● **How to complete this task**
Please return only the lines from the one holding "defect -0.26 eV |" through the one holding "defect 0.04 eV |", exactly as they appear in the records below, both ends included.

● **Input data**
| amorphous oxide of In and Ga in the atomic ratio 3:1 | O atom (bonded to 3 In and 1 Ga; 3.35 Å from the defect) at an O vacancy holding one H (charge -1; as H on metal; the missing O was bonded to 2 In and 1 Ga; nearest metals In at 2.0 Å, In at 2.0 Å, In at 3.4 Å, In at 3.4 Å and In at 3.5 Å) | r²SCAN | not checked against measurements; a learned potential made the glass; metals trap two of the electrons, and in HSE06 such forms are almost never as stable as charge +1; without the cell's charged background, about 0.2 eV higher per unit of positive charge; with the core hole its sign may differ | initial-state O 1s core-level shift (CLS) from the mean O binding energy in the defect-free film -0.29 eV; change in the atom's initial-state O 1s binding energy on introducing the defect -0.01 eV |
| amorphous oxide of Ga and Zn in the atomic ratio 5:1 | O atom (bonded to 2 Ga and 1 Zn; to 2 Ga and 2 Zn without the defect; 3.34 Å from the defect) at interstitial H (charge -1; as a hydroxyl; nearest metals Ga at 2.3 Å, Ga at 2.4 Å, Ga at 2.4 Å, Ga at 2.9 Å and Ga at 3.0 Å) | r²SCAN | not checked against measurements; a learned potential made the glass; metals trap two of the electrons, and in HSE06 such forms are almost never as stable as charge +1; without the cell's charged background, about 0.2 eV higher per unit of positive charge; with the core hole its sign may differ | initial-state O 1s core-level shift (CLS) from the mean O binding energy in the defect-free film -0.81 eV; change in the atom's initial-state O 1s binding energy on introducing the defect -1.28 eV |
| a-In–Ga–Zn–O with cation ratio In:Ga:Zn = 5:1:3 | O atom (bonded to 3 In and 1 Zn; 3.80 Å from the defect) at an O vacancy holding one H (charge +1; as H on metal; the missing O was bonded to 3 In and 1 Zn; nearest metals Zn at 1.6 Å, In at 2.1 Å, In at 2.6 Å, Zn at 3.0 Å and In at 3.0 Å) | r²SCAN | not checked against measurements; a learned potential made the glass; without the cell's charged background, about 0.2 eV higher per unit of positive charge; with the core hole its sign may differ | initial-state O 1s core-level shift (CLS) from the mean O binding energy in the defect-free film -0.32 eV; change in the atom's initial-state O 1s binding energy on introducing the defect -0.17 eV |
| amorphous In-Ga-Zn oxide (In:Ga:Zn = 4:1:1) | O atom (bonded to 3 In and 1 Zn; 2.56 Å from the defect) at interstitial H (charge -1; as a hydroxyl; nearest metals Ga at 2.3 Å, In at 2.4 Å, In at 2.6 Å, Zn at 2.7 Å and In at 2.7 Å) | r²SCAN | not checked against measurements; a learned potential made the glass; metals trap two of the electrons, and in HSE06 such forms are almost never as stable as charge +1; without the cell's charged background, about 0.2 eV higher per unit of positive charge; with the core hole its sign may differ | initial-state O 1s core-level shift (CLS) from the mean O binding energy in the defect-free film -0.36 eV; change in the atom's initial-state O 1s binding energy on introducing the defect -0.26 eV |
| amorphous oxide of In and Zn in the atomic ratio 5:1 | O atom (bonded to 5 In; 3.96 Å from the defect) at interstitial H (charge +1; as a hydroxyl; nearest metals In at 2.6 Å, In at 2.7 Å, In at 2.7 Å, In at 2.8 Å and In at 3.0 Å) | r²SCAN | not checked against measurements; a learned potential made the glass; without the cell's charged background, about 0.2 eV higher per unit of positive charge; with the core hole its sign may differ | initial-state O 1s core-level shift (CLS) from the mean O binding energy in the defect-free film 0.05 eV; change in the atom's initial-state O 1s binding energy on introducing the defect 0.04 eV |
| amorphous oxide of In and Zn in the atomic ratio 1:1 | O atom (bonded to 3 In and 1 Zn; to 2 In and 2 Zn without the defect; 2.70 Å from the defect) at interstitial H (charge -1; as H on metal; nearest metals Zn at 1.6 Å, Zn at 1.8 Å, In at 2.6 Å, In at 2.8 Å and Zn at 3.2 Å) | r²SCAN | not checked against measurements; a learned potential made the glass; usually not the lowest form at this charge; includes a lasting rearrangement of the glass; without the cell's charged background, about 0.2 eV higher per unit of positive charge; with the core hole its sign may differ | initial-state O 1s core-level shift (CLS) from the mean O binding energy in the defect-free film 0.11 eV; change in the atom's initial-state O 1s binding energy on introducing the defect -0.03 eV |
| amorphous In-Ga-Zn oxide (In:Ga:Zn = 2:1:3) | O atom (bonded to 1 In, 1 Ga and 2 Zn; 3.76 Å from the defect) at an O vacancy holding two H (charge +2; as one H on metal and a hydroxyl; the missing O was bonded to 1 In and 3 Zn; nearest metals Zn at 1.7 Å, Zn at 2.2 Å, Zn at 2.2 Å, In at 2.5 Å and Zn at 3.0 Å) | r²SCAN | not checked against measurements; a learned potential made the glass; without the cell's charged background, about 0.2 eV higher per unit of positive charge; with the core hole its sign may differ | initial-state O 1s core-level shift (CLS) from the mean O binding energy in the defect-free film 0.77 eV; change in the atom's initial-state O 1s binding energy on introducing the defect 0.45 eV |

● **Solution for this task**
| amorphous In-Ga-Zn oxide (In:Ga:Zn = 4:1:1) | O atom (bonded to 3 In and 1 Zn; 2.56 Å from the defect) at interstitial H (charge -1; as a hydroxyl; nearest metals Ga at 2.3 Å, In at 2.4 Å, In at 2.6 Å, Zn at 2.7 Å and In at 2.7 Å) | r²SCAN | not checked against measurements; a learned potential made the glass; metals trap two of the electrons, and in HSE06 such forms are almost never as stable as charge +1; without the cell's charged background, about 0.2 eV higher per unit of positive charge; with the core hole its sign may differ | initial-state O 1s core-level shift (CLS) from the mean O binding energy in the defect-free film -0.36 eV; change in the atom's initial-state O 1s binding energy on introducing the defect -0.26 eV |
| amorphous oxide of In and Zn in the atomic ratio 5:1 | O atom (bonded to 5 In; 3.96 Å from the defect) at interstitial H (charge +1; as a hydroxyl; nearest metals In at 2.6 Å, In at 2.7 Å, In at 2.7 Å, In at 2.8 Å and In at 3.0 Å) | r²SCAN | not checked against measurements; a learned potential made the glass; without the cell's charged background, about 0.2 eV higher per unit of positive charge; with the core hole its sign may differ | initial-state O 1s core-level shift (CLS) from the mean O binding energy in the defect-free film 0.05 eV; change in the atom's initial-state O 1s binding energy on introducing the defect 0.04 eV |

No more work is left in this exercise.